## WORK REQUIRED
Line count for "includes": tally the lines of the records below that contain it, and give only that number.

## EXERCISE INPUTS
--------------------------------------------------

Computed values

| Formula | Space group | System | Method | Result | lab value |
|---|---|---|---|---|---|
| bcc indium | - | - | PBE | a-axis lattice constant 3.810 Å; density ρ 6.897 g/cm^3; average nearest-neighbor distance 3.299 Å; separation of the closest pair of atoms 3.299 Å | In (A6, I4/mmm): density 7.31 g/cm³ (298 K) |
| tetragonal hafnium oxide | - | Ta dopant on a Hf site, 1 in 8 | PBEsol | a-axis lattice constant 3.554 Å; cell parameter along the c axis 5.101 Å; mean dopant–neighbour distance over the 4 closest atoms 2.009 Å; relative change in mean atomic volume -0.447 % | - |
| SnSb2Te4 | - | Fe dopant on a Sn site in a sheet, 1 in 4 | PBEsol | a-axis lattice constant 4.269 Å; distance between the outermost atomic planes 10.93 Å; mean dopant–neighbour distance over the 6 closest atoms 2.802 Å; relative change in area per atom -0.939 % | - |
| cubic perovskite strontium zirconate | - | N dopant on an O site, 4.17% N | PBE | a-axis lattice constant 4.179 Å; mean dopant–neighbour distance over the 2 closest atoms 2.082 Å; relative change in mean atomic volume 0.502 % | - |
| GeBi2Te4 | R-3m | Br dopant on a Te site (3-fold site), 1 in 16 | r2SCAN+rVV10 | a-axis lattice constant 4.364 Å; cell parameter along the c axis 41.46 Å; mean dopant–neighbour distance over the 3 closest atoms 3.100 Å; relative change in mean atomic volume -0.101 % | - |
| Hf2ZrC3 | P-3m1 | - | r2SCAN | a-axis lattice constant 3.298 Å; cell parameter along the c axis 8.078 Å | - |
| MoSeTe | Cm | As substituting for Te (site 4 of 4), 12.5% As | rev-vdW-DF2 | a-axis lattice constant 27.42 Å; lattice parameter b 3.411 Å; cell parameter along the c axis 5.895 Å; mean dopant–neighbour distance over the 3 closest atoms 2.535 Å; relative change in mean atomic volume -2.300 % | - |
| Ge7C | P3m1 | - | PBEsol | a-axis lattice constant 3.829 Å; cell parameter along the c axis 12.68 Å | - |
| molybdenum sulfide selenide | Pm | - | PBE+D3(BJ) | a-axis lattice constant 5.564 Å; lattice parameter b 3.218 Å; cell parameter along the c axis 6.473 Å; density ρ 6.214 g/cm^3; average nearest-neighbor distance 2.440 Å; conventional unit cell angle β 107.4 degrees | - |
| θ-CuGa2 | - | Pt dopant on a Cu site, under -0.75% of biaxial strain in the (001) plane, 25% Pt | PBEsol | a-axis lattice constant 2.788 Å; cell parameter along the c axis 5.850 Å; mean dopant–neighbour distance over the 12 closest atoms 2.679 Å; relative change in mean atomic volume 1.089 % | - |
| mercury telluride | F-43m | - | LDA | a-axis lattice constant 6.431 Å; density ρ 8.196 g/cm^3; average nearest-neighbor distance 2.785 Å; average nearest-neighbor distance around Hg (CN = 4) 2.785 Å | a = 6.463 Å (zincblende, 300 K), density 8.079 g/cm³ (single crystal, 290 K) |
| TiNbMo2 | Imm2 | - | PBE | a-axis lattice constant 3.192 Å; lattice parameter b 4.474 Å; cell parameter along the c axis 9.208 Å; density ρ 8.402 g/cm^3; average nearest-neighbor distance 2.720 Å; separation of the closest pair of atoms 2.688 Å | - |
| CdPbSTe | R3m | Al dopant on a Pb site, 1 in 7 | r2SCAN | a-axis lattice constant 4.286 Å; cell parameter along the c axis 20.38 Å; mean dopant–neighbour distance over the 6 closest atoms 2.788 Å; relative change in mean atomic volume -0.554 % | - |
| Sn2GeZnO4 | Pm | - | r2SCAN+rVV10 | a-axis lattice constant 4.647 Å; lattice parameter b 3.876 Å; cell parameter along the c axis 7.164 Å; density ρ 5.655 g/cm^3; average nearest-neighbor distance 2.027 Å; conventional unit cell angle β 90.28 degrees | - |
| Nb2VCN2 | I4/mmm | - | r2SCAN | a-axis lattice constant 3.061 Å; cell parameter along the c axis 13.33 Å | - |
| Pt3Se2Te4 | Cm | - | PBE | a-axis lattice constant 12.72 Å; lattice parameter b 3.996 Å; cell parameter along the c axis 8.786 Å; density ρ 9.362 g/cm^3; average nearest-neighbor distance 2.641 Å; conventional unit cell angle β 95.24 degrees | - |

--------------------------------------------------

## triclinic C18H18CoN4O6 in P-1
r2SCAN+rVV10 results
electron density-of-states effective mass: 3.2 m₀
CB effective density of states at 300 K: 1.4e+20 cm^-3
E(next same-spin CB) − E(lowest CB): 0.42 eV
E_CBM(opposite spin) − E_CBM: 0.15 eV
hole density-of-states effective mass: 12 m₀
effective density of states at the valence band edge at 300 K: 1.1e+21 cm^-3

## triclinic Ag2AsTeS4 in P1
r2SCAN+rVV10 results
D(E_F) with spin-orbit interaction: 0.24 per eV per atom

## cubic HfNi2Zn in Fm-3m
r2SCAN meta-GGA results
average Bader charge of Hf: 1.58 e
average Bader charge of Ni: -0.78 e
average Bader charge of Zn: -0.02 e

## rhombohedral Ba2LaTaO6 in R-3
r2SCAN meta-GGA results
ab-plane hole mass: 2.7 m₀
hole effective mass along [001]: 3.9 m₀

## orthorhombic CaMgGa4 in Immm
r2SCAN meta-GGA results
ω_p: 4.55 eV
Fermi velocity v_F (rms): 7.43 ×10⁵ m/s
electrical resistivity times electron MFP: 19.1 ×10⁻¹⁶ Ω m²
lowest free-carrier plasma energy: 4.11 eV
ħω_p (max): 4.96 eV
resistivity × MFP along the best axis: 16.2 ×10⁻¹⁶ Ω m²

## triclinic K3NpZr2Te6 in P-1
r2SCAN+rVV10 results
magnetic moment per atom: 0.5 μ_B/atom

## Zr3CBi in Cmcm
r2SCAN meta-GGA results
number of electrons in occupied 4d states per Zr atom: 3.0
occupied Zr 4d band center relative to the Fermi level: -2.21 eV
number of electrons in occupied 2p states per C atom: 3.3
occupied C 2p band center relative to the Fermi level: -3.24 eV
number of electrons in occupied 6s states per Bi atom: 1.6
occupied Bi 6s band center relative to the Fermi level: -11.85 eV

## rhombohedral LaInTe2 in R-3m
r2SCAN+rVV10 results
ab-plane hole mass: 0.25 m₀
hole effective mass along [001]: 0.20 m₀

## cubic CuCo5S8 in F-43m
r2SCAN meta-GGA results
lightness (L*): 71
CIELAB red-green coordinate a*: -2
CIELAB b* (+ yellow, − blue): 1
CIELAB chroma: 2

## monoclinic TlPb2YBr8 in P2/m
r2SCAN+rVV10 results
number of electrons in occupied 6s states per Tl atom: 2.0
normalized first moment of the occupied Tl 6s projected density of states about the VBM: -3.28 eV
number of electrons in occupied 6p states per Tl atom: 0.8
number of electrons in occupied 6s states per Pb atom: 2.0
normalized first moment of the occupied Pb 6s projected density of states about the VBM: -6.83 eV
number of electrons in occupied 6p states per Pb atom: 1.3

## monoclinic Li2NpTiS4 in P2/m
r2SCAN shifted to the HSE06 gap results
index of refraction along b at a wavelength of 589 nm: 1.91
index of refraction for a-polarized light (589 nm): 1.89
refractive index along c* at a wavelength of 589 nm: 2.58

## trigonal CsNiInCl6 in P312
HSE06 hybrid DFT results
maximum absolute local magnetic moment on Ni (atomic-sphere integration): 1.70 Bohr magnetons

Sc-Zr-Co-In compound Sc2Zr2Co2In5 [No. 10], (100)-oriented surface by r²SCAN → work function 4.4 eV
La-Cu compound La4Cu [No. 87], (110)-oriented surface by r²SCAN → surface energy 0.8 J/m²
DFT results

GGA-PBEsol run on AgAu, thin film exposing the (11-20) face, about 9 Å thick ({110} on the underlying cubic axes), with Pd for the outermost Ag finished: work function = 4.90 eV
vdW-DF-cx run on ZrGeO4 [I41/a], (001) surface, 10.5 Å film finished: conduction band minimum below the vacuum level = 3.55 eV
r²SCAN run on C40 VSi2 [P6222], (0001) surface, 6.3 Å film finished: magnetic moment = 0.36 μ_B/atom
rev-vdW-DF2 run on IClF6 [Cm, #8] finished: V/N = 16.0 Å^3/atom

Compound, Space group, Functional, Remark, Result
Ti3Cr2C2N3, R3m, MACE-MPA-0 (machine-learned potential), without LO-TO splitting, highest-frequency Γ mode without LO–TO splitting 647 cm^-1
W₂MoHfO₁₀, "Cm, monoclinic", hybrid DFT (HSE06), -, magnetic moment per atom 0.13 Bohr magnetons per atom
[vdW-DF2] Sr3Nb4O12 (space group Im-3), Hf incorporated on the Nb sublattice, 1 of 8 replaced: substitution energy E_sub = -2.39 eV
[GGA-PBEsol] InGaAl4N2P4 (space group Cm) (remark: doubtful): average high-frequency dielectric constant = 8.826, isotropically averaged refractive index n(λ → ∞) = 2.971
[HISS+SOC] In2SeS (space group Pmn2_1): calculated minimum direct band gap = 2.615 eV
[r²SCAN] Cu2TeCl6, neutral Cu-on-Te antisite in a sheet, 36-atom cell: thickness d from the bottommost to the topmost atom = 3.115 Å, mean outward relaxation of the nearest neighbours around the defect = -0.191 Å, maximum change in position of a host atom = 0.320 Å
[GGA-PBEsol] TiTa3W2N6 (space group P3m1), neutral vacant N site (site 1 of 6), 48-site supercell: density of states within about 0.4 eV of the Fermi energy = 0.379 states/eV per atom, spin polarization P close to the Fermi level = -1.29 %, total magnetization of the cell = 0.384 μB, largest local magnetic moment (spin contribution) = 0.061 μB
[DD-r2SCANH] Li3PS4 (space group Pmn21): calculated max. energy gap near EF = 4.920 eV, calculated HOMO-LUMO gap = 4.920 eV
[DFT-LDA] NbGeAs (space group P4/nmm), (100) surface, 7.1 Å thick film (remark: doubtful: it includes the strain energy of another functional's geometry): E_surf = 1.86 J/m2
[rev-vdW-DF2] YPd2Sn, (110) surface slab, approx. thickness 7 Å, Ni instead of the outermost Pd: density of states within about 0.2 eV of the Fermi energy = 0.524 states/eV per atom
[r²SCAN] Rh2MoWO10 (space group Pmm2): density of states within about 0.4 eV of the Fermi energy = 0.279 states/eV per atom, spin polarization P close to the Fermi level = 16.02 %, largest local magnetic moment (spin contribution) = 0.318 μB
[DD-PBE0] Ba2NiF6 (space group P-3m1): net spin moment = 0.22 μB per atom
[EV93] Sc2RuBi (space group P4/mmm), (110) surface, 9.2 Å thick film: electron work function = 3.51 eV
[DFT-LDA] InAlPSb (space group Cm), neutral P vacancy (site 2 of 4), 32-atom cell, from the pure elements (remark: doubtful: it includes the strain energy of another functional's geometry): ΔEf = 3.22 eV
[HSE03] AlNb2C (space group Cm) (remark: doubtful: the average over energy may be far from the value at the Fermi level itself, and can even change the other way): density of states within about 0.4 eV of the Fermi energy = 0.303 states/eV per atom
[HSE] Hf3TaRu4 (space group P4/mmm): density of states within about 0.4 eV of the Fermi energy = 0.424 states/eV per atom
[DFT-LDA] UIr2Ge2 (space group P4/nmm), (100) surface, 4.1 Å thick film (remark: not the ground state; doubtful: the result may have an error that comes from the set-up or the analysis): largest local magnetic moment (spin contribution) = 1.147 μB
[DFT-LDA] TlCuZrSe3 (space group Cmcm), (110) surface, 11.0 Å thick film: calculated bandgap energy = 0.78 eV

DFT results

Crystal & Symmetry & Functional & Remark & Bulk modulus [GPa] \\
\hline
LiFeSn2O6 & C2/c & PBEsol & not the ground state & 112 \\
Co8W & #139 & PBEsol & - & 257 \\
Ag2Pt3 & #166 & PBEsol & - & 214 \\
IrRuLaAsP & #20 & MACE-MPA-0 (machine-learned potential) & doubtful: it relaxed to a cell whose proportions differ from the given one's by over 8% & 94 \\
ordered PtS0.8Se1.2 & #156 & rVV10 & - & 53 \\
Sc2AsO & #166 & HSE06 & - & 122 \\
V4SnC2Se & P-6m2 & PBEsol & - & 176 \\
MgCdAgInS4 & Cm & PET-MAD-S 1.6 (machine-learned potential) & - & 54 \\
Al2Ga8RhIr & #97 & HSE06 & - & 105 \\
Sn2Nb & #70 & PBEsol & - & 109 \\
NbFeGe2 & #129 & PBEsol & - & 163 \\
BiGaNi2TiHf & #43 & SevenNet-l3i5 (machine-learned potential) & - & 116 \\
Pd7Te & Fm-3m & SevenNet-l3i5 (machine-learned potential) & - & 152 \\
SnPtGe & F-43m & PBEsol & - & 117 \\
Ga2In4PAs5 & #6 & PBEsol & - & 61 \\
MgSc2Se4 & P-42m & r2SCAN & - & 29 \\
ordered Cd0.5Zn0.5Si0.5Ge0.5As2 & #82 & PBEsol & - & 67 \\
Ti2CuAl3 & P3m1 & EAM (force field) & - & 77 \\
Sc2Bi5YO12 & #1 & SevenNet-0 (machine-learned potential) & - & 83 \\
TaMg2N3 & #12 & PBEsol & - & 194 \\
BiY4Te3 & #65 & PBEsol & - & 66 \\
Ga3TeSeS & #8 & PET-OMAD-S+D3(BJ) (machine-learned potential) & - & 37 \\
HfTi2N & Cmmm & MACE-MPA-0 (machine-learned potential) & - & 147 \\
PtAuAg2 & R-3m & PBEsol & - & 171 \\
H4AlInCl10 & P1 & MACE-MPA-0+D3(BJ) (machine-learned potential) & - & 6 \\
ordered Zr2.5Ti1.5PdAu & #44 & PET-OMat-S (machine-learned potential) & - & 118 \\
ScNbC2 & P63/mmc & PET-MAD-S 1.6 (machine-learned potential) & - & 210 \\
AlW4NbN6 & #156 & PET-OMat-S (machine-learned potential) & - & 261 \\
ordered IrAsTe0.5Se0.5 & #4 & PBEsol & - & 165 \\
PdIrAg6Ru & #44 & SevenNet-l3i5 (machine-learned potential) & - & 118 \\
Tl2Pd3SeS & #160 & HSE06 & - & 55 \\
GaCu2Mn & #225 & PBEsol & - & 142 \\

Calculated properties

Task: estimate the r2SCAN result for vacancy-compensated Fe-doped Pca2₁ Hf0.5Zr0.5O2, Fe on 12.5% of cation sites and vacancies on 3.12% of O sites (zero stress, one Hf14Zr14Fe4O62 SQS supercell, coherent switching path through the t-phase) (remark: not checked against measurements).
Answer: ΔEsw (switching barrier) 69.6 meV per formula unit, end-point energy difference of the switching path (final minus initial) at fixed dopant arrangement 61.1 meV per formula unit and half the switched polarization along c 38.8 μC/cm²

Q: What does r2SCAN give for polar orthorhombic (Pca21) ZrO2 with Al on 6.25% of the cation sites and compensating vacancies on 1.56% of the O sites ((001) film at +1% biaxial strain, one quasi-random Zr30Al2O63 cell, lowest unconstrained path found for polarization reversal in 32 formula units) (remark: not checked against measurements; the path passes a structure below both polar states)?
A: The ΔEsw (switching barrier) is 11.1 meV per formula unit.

--------------------------------------------------

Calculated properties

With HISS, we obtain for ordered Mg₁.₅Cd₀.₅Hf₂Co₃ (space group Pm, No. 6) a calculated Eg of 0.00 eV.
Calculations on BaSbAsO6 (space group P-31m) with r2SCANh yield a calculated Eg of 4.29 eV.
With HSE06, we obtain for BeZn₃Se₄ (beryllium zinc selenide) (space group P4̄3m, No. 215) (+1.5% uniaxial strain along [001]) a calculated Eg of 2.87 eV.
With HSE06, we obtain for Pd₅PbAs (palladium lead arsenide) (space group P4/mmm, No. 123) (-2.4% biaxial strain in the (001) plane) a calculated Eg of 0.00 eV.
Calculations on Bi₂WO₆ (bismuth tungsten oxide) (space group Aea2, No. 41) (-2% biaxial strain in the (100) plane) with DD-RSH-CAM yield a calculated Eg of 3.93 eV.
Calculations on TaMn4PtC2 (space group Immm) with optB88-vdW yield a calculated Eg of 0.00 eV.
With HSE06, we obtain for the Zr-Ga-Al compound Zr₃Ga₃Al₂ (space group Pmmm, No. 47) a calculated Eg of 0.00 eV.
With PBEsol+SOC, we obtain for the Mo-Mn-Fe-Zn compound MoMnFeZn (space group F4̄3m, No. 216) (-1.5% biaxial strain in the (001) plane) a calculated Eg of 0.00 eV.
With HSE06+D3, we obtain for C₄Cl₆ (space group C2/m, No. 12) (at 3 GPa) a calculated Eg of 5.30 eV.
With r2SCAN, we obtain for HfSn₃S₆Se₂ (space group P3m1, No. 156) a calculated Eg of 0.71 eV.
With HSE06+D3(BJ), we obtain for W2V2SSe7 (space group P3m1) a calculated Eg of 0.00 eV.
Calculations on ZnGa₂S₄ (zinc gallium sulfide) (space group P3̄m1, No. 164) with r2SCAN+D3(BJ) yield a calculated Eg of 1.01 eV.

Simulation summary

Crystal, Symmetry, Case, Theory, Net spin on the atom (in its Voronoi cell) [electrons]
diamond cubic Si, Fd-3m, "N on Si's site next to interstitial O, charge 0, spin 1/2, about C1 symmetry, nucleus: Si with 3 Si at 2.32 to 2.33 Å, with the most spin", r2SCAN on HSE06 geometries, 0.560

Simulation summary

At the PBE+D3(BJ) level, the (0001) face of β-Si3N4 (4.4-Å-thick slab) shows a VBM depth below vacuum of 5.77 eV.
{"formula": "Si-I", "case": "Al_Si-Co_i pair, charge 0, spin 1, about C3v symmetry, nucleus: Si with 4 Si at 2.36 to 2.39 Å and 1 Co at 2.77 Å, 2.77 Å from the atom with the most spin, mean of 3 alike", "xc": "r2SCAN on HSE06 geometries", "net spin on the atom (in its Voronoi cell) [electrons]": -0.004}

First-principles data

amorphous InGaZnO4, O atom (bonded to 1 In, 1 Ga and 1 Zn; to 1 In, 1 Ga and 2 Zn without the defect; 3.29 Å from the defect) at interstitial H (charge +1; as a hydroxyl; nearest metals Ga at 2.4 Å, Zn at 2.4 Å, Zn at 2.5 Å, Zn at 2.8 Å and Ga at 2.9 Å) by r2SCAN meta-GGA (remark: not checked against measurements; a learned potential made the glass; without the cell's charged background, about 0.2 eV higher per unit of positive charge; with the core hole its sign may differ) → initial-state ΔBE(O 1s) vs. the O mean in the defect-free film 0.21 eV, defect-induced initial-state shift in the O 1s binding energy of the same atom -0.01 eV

--------------------------------------------------

## WRITTEN ANSWER
2